Task instructions — Below are some entries. Repeat exactly the lines from the one with "Ti 6.073 1.439 13.257" through the one with "O -2.589 7.462 14.385", and only those.

Information provided —

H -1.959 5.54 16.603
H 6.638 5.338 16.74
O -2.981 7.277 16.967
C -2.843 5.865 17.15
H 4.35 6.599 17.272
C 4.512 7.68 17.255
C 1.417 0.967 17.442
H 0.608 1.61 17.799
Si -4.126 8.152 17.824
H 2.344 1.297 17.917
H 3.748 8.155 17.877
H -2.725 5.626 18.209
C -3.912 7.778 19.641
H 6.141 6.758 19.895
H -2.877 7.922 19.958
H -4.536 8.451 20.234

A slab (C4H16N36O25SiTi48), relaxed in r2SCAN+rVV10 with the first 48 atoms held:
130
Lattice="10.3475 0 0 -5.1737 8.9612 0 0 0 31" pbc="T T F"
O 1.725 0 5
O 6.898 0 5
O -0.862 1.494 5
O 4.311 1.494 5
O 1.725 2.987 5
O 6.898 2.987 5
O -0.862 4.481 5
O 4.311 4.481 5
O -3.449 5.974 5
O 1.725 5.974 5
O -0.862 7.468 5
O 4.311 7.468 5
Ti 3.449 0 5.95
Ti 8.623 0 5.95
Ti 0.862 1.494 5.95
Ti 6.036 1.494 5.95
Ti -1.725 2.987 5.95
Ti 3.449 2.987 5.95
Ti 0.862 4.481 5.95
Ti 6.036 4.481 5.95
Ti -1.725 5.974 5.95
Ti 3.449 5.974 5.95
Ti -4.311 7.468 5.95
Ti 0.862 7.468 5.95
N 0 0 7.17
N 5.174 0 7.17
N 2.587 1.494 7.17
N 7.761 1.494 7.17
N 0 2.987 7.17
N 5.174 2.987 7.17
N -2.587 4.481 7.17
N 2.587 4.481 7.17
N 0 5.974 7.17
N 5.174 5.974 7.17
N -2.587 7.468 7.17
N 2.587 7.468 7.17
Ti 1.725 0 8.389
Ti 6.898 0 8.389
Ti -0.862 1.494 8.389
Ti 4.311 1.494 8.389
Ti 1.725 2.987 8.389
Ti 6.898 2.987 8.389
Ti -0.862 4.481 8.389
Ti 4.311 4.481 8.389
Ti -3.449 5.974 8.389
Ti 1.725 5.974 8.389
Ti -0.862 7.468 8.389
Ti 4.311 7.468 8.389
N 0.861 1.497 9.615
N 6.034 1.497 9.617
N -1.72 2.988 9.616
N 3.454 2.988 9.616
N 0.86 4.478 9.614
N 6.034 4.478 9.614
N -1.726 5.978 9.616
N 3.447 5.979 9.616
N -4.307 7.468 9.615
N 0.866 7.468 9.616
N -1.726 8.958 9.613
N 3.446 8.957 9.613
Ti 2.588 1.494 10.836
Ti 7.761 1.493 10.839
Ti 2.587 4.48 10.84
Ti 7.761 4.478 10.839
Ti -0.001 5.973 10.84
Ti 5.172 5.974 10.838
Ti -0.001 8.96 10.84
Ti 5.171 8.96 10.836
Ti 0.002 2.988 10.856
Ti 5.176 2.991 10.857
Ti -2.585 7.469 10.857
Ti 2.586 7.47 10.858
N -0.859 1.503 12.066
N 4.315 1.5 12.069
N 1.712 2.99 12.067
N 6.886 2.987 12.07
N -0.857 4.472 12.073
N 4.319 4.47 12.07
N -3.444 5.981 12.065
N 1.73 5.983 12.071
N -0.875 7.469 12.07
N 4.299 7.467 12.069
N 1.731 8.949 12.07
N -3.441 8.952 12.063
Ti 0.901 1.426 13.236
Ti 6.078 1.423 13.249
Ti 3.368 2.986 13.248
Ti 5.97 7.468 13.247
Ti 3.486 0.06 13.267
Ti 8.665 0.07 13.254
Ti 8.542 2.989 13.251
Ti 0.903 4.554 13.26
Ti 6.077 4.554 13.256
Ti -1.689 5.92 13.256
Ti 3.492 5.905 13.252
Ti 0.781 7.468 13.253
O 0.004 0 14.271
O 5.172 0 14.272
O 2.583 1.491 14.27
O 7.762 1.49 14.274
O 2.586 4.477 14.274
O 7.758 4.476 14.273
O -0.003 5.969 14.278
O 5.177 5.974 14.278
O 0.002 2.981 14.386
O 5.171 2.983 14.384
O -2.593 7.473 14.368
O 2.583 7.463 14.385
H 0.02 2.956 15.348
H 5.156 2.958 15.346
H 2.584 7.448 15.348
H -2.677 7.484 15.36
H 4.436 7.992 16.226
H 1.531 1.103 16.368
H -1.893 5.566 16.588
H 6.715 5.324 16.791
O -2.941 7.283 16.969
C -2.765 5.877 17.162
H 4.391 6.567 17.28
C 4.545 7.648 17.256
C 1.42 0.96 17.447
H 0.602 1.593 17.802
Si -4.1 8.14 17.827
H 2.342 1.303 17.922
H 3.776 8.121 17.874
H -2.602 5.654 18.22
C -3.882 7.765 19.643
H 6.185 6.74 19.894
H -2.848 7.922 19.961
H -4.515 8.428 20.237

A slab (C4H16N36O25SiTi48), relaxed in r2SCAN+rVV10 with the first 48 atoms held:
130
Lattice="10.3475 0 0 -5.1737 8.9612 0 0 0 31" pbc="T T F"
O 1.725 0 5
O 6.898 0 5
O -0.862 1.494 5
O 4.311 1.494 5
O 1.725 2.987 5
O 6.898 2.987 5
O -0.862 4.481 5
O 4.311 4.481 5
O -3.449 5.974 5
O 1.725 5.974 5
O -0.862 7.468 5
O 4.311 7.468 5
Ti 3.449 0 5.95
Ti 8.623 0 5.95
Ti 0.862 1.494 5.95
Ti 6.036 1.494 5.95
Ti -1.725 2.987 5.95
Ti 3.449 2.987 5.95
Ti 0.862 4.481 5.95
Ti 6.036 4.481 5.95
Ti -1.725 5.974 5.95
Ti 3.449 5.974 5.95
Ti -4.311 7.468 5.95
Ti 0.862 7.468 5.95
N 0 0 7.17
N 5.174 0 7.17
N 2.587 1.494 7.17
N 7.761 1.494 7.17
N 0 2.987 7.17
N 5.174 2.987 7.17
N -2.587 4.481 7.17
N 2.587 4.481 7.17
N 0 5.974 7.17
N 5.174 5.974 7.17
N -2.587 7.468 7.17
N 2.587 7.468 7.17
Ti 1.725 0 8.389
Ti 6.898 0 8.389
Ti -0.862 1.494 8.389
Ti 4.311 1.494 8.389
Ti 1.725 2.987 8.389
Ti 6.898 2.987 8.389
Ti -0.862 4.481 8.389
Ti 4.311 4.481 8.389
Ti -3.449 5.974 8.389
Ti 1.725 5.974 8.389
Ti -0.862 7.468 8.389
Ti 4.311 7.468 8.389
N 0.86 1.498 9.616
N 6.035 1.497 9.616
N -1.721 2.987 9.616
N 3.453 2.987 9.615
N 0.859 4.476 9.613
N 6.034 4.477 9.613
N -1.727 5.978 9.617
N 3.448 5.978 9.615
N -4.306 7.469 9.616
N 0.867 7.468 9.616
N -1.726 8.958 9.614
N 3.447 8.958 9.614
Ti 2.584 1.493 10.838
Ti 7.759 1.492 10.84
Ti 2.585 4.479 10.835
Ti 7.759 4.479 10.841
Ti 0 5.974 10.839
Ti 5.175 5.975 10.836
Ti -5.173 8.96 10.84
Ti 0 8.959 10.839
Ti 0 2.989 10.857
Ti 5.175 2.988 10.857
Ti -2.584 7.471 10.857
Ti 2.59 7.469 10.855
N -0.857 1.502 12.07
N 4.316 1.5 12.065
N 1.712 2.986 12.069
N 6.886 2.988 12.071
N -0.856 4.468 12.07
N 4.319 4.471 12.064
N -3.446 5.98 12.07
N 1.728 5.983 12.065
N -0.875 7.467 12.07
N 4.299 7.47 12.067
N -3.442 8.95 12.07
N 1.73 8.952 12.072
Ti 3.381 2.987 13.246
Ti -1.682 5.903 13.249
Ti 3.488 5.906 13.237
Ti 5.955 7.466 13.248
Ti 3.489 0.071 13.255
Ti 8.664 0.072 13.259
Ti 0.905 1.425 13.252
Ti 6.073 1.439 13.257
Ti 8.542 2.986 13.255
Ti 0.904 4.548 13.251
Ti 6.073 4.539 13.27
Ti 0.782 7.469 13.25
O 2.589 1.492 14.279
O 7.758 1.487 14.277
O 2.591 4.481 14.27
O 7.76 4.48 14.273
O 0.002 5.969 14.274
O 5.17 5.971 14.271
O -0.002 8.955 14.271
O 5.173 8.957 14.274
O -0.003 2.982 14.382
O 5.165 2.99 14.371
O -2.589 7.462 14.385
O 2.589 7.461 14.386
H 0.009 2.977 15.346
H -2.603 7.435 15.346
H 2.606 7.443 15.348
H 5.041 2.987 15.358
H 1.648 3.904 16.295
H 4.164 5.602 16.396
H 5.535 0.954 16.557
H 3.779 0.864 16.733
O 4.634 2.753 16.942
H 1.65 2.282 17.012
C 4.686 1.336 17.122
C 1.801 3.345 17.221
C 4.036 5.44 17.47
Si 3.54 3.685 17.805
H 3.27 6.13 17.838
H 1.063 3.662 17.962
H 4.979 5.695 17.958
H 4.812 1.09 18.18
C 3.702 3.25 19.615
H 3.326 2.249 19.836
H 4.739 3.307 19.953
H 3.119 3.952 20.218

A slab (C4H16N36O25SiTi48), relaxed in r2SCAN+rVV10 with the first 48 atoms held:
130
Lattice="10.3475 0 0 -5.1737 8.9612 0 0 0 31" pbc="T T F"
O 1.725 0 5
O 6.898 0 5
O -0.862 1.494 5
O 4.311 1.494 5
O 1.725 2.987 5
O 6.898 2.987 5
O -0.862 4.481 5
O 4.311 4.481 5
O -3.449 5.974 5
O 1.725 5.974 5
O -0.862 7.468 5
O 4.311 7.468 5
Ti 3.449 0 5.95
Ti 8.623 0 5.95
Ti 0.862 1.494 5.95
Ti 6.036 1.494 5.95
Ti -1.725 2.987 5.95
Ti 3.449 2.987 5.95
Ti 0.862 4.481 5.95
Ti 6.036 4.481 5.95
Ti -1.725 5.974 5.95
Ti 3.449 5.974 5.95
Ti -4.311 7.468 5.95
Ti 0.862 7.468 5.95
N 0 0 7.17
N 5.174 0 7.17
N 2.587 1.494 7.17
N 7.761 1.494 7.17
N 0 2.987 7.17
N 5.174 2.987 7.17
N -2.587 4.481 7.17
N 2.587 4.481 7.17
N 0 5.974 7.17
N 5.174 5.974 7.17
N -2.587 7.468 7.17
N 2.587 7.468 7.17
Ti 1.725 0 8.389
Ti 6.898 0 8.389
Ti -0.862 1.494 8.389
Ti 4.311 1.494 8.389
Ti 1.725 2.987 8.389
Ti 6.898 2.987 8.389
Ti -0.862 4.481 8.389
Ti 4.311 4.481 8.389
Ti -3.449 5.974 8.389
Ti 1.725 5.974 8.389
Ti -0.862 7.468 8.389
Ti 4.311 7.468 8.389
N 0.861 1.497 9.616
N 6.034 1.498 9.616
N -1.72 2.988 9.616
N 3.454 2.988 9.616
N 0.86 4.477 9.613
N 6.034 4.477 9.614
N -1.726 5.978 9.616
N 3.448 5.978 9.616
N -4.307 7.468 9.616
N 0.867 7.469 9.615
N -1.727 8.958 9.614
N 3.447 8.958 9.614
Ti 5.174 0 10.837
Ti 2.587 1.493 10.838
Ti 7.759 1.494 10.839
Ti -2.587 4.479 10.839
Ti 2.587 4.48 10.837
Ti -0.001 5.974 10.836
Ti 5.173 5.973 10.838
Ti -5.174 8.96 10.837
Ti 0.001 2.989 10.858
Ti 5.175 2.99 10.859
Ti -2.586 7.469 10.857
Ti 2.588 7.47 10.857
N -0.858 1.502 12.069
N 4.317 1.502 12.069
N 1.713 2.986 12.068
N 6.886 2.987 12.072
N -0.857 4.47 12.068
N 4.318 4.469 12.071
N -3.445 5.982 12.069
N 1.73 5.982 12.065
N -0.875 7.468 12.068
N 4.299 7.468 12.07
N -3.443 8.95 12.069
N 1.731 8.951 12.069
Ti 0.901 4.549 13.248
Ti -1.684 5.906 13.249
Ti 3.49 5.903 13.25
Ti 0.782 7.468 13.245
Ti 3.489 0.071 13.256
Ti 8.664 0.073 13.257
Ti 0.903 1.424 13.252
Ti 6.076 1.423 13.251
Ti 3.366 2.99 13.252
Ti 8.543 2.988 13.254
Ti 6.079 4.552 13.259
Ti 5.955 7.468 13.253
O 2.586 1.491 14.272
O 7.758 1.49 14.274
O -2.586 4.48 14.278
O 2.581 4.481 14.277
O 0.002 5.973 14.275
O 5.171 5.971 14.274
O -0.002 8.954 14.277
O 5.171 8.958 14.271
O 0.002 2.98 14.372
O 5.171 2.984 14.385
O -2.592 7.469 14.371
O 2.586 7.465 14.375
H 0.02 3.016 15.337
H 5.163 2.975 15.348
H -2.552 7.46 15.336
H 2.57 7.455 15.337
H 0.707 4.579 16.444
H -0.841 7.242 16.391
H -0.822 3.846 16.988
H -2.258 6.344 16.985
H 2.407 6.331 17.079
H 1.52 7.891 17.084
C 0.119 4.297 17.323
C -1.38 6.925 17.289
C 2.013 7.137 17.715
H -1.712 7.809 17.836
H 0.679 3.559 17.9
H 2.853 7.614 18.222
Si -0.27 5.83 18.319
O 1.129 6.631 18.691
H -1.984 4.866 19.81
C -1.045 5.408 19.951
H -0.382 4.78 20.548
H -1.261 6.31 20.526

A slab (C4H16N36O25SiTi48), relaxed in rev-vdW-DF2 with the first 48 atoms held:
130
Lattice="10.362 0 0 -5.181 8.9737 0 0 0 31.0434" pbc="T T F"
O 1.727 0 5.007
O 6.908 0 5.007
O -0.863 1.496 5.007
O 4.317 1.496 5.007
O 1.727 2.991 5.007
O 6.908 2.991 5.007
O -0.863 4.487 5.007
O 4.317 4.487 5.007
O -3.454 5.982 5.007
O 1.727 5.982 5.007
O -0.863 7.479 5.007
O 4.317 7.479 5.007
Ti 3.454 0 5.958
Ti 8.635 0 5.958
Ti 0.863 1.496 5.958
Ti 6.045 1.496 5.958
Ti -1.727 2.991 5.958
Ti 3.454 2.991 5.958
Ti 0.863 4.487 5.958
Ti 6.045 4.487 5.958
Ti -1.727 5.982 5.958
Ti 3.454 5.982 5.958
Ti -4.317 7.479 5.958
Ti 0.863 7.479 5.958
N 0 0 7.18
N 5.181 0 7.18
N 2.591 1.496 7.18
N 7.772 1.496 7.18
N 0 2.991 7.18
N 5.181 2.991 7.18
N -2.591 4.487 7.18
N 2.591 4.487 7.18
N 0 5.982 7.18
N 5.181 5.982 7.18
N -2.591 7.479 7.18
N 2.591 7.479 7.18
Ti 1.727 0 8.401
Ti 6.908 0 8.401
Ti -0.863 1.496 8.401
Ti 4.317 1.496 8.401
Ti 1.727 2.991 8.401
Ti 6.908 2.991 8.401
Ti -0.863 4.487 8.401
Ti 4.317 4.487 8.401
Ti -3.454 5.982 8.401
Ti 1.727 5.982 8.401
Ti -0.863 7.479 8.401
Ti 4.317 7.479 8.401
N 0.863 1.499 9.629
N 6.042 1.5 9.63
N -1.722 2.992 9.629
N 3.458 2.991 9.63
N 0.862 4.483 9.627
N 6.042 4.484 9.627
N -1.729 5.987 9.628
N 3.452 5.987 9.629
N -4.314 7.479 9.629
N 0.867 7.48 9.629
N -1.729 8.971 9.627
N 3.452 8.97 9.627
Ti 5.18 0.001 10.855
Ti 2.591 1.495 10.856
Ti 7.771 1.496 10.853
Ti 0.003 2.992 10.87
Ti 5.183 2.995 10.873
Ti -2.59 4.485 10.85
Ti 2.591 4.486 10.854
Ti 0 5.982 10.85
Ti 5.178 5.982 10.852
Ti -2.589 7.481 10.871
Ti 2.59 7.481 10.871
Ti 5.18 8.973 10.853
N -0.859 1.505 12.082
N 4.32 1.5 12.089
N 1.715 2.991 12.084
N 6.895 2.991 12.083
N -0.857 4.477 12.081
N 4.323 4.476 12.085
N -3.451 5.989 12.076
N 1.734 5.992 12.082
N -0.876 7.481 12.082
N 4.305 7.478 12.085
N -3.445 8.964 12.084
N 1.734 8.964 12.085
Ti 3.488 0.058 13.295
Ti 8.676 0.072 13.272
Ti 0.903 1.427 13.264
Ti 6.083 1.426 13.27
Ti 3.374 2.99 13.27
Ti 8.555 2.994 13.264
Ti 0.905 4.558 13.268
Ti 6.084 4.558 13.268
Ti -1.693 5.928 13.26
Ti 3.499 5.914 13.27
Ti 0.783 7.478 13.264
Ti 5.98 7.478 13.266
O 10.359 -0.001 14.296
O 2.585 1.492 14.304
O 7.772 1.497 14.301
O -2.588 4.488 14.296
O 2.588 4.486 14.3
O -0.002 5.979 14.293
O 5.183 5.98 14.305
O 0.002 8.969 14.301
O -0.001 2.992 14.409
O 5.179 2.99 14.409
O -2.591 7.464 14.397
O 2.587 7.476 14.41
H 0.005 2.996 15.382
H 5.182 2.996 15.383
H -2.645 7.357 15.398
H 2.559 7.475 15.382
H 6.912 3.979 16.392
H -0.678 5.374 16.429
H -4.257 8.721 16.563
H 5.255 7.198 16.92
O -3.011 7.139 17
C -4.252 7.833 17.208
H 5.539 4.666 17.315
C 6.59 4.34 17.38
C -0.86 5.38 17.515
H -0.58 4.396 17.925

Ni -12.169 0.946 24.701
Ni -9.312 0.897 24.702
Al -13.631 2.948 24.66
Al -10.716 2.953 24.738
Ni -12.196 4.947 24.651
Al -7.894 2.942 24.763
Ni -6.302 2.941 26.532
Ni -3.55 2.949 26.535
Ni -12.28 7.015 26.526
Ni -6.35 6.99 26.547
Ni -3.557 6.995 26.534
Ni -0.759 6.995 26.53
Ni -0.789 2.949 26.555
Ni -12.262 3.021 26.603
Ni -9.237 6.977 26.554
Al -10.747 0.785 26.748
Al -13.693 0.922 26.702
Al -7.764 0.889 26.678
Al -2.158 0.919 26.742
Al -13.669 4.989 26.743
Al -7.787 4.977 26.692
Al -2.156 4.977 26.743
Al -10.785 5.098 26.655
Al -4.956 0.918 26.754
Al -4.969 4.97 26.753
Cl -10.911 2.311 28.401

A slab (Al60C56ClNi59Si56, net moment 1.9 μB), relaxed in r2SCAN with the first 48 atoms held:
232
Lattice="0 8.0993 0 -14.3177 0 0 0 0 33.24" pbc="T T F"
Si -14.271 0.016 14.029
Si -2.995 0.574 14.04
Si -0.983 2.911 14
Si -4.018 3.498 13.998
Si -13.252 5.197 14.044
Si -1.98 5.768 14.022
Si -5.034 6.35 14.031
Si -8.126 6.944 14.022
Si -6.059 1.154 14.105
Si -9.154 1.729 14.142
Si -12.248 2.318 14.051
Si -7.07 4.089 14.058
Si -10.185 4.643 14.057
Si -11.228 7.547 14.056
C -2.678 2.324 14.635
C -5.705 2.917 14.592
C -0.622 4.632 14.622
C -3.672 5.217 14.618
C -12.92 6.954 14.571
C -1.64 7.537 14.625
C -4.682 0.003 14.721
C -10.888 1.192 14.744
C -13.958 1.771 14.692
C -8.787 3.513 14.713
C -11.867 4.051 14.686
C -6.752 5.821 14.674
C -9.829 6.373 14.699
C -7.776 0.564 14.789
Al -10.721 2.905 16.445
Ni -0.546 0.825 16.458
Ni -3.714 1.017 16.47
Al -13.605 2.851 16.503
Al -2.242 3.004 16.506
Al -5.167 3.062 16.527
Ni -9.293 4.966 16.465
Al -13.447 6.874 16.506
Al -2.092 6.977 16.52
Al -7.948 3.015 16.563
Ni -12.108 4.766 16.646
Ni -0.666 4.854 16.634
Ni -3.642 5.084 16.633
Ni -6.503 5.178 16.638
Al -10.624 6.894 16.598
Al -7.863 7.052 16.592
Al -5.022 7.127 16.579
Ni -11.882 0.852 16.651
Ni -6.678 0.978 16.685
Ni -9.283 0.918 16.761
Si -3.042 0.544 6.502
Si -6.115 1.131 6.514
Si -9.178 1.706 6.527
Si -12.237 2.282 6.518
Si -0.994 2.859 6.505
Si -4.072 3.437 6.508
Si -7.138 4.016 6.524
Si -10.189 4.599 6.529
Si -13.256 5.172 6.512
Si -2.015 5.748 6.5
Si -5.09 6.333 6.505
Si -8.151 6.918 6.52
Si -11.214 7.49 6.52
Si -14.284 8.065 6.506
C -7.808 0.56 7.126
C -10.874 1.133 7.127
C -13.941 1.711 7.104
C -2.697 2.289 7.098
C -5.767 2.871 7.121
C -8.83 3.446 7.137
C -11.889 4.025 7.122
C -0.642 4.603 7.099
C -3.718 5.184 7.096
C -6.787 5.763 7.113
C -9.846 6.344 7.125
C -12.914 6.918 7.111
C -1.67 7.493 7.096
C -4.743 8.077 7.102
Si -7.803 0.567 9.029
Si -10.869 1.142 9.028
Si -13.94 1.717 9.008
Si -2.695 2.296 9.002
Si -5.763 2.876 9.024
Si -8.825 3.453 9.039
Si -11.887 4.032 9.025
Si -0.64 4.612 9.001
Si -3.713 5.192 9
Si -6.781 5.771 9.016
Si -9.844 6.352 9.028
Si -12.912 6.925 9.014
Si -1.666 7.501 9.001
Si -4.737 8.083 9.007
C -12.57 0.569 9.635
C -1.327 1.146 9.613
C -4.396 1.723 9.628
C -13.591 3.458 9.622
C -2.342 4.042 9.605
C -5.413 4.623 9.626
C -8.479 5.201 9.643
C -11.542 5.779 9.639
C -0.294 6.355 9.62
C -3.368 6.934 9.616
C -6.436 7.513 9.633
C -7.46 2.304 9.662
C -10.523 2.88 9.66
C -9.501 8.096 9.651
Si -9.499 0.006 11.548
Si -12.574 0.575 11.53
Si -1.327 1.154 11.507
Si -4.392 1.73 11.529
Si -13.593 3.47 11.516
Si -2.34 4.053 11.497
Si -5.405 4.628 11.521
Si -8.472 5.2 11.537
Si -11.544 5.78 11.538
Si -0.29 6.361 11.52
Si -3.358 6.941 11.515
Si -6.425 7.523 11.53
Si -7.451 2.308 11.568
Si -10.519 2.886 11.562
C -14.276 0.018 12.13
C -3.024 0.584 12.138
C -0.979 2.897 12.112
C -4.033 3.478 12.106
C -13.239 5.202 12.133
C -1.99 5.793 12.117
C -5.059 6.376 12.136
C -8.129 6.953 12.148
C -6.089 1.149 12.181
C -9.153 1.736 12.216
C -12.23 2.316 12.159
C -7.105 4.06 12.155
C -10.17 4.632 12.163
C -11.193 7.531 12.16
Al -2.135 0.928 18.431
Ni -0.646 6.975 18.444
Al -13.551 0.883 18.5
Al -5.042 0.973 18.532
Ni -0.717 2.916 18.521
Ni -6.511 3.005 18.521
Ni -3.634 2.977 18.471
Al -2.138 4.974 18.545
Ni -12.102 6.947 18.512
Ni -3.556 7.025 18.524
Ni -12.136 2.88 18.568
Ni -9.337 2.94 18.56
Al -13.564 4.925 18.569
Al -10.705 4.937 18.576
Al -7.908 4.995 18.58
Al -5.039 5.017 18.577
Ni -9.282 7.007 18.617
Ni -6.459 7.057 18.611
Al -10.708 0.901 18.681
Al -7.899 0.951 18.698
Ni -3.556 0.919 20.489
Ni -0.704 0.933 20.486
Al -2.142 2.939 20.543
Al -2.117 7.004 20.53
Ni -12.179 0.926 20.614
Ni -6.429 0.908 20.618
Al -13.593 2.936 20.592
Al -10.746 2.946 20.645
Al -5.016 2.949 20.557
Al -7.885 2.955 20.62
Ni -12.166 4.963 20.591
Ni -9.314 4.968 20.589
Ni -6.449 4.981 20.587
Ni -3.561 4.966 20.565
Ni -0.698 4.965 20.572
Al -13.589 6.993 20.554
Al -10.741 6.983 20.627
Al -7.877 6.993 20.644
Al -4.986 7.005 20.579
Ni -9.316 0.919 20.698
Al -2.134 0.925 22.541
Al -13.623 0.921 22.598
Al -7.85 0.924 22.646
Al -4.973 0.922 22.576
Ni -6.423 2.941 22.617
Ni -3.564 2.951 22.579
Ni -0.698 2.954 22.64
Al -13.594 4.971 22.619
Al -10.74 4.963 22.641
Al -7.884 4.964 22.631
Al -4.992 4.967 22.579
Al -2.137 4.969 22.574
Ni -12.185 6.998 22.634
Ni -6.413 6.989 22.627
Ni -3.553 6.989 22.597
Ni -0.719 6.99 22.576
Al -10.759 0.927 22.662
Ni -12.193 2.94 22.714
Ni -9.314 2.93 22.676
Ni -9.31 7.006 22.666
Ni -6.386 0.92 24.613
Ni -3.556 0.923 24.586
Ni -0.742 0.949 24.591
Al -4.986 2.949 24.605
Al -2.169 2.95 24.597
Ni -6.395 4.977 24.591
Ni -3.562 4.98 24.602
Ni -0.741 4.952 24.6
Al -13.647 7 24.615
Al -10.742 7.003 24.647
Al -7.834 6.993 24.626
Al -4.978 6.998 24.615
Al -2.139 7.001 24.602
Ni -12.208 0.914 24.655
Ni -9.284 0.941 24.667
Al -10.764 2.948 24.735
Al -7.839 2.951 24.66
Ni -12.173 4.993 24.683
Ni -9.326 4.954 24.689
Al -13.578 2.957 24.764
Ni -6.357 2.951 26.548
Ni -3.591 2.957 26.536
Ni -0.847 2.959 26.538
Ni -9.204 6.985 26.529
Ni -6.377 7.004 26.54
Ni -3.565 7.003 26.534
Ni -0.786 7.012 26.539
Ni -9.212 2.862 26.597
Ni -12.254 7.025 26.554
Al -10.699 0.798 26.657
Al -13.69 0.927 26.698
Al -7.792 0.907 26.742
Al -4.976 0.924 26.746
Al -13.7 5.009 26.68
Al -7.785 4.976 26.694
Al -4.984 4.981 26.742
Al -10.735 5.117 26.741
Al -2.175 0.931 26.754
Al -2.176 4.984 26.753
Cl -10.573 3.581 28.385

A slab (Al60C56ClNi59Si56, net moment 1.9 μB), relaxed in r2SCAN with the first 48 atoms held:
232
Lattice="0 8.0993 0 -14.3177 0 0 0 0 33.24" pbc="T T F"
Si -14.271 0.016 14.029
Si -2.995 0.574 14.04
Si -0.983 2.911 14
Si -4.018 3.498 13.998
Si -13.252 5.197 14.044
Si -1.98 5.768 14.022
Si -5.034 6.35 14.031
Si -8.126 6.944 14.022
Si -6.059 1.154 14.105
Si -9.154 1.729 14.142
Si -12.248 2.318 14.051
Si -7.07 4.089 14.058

Answer for this exercise —
Ti 6.073 1.439 13.257
Ti 8.542 2.986 13.255
Ti 0.904 4.548 13.251
Ti 6.073 4.539 13.27
Ti 0.782 7.469 13.25
O 2.589 1.492 14.279
O 7.758 1.487 14.277
O 2.591 4.481 14.27
O 7.76 4.48 14.273
O 0.002 5.969 14.274
O 5.17 5.971 14.271
O -0.002 8.955 14.271
O 5.173 8.957 14.274
O -0.003 2.982 14.382
O 5.165 2.99 14.371
O -2.589 7.462 14.385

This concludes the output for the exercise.